Work instruction » Below are some records. Return exactly the lines from the one with "We ran r²SCAN on NaNiH3" to the one with "When V9S8 in", and nothing else.

[Supplied information Boundary: Start]

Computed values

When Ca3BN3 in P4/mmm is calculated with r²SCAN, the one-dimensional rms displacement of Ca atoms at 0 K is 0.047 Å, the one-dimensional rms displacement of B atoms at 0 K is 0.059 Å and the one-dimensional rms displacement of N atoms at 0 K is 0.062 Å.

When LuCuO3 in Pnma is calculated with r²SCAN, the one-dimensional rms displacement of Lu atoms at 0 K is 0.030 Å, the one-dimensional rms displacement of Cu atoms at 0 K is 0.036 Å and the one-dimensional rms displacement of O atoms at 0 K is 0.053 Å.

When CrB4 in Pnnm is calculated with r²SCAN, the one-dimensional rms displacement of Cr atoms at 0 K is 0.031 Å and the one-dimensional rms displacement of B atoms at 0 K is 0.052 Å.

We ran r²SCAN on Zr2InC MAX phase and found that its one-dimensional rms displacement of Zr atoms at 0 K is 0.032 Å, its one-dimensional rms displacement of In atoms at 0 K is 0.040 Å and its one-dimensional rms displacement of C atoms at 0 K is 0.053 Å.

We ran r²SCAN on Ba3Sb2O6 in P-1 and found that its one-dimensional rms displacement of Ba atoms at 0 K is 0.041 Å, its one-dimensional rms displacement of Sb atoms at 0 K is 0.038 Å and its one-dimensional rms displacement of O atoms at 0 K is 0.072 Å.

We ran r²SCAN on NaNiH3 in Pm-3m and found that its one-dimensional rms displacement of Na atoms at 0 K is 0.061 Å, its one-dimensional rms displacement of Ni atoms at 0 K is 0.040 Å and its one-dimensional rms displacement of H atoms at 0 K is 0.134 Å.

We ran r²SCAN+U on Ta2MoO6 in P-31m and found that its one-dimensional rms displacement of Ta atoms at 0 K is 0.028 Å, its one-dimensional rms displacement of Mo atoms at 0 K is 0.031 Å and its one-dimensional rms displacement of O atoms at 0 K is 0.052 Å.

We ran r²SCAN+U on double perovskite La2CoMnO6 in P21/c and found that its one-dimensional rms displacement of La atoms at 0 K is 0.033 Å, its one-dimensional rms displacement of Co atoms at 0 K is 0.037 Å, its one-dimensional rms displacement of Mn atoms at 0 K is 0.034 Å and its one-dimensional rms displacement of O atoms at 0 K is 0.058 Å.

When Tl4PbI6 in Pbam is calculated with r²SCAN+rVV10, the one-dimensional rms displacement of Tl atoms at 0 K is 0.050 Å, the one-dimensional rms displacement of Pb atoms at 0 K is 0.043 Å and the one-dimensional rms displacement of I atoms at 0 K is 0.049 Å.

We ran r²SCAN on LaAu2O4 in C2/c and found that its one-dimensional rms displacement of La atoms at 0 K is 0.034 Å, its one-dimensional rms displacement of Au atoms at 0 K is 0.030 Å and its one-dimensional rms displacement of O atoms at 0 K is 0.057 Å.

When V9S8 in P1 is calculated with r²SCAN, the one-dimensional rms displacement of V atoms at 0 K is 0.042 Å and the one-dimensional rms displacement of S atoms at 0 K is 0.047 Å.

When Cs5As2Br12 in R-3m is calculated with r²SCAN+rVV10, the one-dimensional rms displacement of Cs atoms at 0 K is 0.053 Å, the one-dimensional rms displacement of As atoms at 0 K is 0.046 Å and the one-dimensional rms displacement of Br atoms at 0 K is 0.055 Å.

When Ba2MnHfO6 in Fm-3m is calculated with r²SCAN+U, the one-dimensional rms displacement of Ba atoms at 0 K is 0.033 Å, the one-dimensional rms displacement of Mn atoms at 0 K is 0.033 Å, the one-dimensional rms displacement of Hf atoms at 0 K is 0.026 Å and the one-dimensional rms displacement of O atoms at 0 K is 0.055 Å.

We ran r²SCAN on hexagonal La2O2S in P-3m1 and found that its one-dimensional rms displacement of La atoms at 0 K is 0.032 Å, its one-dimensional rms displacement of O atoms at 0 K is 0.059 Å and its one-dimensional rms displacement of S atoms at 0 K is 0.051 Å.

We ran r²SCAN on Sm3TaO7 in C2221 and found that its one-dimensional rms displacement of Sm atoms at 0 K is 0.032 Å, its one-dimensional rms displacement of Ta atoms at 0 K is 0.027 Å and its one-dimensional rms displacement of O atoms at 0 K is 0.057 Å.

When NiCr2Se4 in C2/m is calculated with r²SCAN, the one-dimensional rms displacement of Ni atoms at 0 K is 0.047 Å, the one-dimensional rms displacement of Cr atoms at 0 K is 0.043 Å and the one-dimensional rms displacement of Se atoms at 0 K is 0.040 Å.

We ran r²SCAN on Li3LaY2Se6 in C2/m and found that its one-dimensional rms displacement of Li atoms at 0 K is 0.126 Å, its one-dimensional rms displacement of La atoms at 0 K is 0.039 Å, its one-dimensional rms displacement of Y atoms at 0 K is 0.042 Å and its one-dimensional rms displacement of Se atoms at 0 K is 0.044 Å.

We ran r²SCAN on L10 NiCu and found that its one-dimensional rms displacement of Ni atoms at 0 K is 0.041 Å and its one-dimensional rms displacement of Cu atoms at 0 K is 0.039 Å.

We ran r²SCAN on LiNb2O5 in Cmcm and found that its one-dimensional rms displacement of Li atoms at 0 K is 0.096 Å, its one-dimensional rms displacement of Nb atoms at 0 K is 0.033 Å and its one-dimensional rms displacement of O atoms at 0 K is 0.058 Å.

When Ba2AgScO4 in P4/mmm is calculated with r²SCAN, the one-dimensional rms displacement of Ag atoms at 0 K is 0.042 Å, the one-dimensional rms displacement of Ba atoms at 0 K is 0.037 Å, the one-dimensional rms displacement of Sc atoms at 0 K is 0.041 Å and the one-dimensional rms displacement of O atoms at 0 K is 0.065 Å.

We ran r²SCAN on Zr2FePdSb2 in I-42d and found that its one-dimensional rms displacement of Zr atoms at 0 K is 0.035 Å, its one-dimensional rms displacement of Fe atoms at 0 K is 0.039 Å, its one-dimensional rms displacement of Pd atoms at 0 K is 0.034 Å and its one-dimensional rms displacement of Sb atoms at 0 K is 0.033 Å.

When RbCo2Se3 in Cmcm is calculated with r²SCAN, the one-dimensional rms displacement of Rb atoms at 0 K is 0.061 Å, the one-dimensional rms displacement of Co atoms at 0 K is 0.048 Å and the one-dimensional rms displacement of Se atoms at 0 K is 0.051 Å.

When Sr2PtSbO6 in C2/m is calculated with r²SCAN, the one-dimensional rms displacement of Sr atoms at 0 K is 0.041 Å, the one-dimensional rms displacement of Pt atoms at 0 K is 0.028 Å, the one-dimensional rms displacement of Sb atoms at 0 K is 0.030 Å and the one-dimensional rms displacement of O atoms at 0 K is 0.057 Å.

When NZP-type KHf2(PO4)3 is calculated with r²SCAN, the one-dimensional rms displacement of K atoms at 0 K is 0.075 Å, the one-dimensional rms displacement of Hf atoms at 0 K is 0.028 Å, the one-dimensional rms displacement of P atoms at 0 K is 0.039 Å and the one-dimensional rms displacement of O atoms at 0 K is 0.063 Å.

[Supplied information Boundary: End]

Your response »
We ran r²SCAN on NaNiH3 in Pm-3m and found that its one-dimensional rms displacement of Na atoms at 0 K is 0.061 Å, its one-dimensional rms displacement of Ni atoms at 0 K is 0.040 Å and its one-dimensional rms displacement of H atoms at 0 K is 0.134 Å.

We ran r²SCAN+U on Ta2MoO6 in P-31m and found that its one-dimensional rms displacement of Ta atoms at 0 K is 0.028 Å, its one-dimensional rms displacement of Mo atoms at 0 K is 0.031 Å and its one-dimensional rms displacement of O atoms at 0 K is 0.052 Å.

We ran r²SCAN+U on double perovskite La2CoMnO6 in P21/c and found that its one-dimensional rms displacement of La atoms at 0 K is 0.033 Å, its one-dimensional rms displacement of Co atoms at 0 K is 0.037 Å, its one-dimensional rms displacement of Mn atoms at 0 K is 0.034 Å and its one-dimensional rms displacement of O atoms at 0 K is 0.058 Å.

When Tl4PbI6 in Pbam is calculated with r²SCAN+rVV10, the one-dimensional rms displacement of Tl atoms at 0 K is 0.050 Å, the one-dimensional rms displacement of Pb atoms at 0 K is 0.043 Å and the one-dimensional rms displacement of I atoms at 0 K is 0.049 Å.

We ran r²SCAN on LaAu2O4 in C2/c and found that its one-dimensional rms displacement of La atoms at 0 K is 0.034 Å, its one-dimensional rms displacement of Au atoms at 0 K is 0.030 Å and its one-dimensional rms displacement of O atoms at 0 K is 0.057 Å.

When V9S8 in P1 is calculated with r²SCAN, the one-dimensional rms displacement of V atoms at 0 K is 0.042 Å and the one-dimensional rms displacement of S atoms at 0 K is 0.047 Å.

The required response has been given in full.